*Work request:*
In the records below, find every line that contains "machine" and list it.

━━━━━━━━

Computed values

DFT (r2SCAN) run on amorphous InGaZnO4, Zn atom (bonded to 4 O; to 5 O without the defect; 3.72 Å from the defect) at an O vacancy (charge +2; the missing O was bonded to 2 In, 1 Ga and 1 Zn; nearest metals Ga at 2.1 Å, In at 2.4 Å, Zn at 2.6 Å, In at 2.8 Å and Zn at 3.2 Å) (remark: such values missed their lab check; a learned potential made the glass; includes a lasting rearrangement of the glass) finished: C_Q(⁶⁷Zn) = 24.5 MHz, electric field gradient asymmetry parameter = 0.60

Calculated properties

SiGe2 in P-6m2 / RPBE (remark: doubtful: it includes the strain energy of another functional's geometry) / formation energy from the elements: 0.06 eV per atom
monoclinic VCrB7C in Pm / MACE-MPA-0 (machine-learned potential) / Voigt–Reuss–Hill shear modulus: 202.1 GPa / Young's modulus (Voigt–Reuss–Hill average): 493.7 GPa
rhombohedral Zr3CN in R-3 / GGA-PBEsol / B_0: 198 GPa
orthorhombic SiGe in Pmma, sheared by +3.6% between the [010] and [100] axes / GW (G0W0@PBE) / theoretical smallest valence-to-conduction band gap at the same k-point: 0.947 eV
face-centered cubic platinum / GGA-PBE / B_0: 252 GPa [experiment: bulk modulus = 278.3 GPa (300 K)]
SnPbZr2O6 in P4/mmm / MACE-MPA-0 (machine-learned potential) / formation energy from the elements: -2.48 eV per atom
GeSb2S2Te2, atomically thin sheet, ε_biax = -1.6% in plane / DFT-LDA (remark: doubtful) / conduction band minimum below the vacuum level: 5.63 eV
trigonal MgZnO2 in P3m1 / GGA-PBEsol / minimum optical phonon frequency ω_min at the Γ point (imaginary modes negative): 130.8 cm^-1 / ε_∞ (isotropic average): 3.804 / directionally averaged long-wavelength refractive index: 1.950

━━━━━━━━

*Solution:*
monoclinic VCrB7C in Pm / MACE-MPA-0 (machine-learned potential) / Voigt–Reuss–Hill shear modulus: 202.1 GPa / Young's modulus (Voigt–Reuss–Hill average): 493.7 GPa
SnPbZr2O6 in P4/mmm / MACE-MPA-0 (machine-learned potential) / formation energy from the elements: -2.48 eV per atom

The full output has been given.